#### TASK ITEM:
When a line of the records below contains the string "PBEsol", copy that whole line.
☆ ☆ ☆ ☆
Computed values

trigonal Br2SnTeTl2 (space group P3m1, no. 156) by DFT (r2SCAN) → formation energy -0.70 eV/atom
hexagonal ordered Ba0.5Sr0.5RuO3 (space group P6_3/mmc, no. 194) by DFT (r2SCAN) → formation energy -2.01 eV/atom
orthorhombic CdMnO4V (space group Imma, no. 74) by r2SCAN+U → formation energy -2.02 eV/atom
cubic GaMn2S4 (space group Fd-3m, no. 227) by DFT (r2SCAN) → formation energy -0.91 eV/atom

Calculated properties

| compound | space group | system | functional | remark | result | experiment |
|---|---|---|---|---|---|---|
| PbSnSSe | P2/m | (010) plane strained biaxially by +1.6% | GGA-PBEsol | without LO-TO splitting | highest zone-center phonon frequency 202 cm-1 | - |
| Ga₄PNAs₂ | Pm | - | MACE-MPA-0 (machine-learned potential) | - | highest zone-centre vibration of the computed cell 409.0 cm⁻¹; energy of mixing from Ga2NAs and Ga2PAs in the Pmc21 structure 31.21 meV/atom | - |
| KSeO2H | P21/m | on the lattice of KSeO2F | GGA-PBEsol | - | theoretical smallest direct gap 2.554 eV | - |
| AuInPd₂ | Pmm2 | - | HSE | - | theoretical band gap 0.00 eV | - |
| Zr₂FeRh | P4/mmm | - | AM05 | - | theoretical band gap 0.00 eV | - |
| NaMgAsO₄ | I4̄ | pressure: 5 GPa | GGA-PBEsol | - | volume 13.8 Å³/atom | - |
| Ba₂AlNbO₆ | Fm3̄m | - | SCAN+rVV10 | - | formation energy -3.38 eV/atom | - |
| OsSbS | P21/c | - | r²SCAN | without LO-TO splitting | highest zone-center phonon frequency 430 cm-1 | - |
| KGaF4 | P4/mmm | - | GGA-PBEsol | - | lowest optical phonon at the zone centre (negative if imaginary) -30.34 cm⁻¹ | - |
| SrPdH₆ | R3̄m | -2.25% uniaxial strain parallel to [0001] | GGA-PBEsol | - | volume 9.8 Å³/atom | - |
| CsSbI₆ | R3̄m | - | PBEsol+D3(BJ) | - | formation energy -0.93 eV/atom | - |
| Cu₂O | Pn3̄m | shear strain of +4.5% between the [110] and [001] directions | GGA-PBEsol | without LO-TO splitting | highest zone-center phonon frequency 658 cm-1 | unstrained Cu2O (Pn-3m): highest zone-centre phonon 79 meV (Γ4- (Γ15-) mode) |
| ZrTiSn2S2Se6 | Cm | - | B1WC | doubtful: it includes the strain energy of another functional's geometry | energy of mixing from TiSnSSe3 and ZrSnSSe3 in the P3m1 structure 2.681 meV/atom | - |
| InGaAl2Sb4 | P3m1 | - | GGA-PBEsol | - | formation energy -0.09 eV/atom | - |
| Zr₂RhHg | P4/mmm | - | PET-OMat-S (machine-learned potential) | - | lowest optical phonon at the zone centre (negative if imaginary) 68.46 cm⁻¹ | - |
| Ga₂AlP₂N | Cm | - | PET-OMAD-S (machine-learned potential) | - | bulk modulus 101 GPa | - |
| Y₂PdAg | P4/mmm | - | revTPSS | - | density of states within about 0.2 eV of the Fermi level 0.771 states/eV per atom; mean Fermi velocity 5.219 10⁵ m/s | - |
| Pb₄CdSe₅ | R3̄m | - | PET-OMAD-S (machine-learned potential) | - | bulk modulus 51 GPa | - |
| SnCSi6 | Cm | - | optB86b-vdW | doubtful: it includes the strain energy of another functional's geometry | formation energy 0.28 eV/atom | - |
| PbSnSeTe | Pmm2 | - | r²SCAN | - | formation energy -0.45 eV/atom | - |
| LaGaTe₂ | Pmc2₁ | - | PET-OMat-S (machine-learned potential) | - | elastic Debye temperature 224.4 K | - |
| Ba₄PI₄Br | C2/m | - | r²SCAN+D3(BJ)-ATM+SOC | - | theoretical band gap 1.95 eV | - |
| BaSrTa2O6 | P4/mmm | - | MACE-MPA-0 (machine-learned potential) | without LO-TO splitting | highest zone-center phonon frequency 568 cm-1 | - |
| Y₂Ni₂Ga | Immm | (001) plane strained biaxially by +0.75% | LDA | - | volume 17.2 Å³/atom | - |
☆ ☆ ☆ ☆
#### THE COMPLETED TASK:
| PbSnSSe | P2/m | (010) plane strained biaxially by +1.6% | GGA-PBEsol | without LO-TO splitting | highest zone-center phonon frequency 202 cm-1 | - |
| KSeO2H | P21/m | on the lattice of KSeO2F | GGA-PBEsol | - | theoretical smallest direct gap 2.554 eV | - |
| NaMgAsO₄ | I4̄ | pressure: 5 GPa | GGA-PBEsol | - | volume 13.8 Å³/atom | - |
| KGaF4 | P4/mmm | - | GGA-PBEsol | - | lowest optical phonon at the zone centre (negative if imaginary) -30.34 cm⁻¹ | - |
| SrPdH₆ | R3̄m | -2.25% uniaxial strain parallel to [0001] | GGA-PBEsol | - | volume 9.8 Å³/atom | - |
| CsSbI₆ | R3̄m | - | PBEsol+D3(BJ) | - | formation energy -0.93 eV/atom | - |
| Cu₂O | Pn3̄m | shear strain of +4.5% between the [110] and [001] directions | GGA-PBEsol | without LO-TO splitting | highest zone-center phonon frequency 658 cm-1 | unstrained Cu2O (Pn-3m): highest zone-centre phonon 79 meV (Γ4- (Γ15-) mode) |
| InGaAl2Sb4 | P3m1 | - | GGA-PBEsol | - | formation energy -0.09 eV/atom | - |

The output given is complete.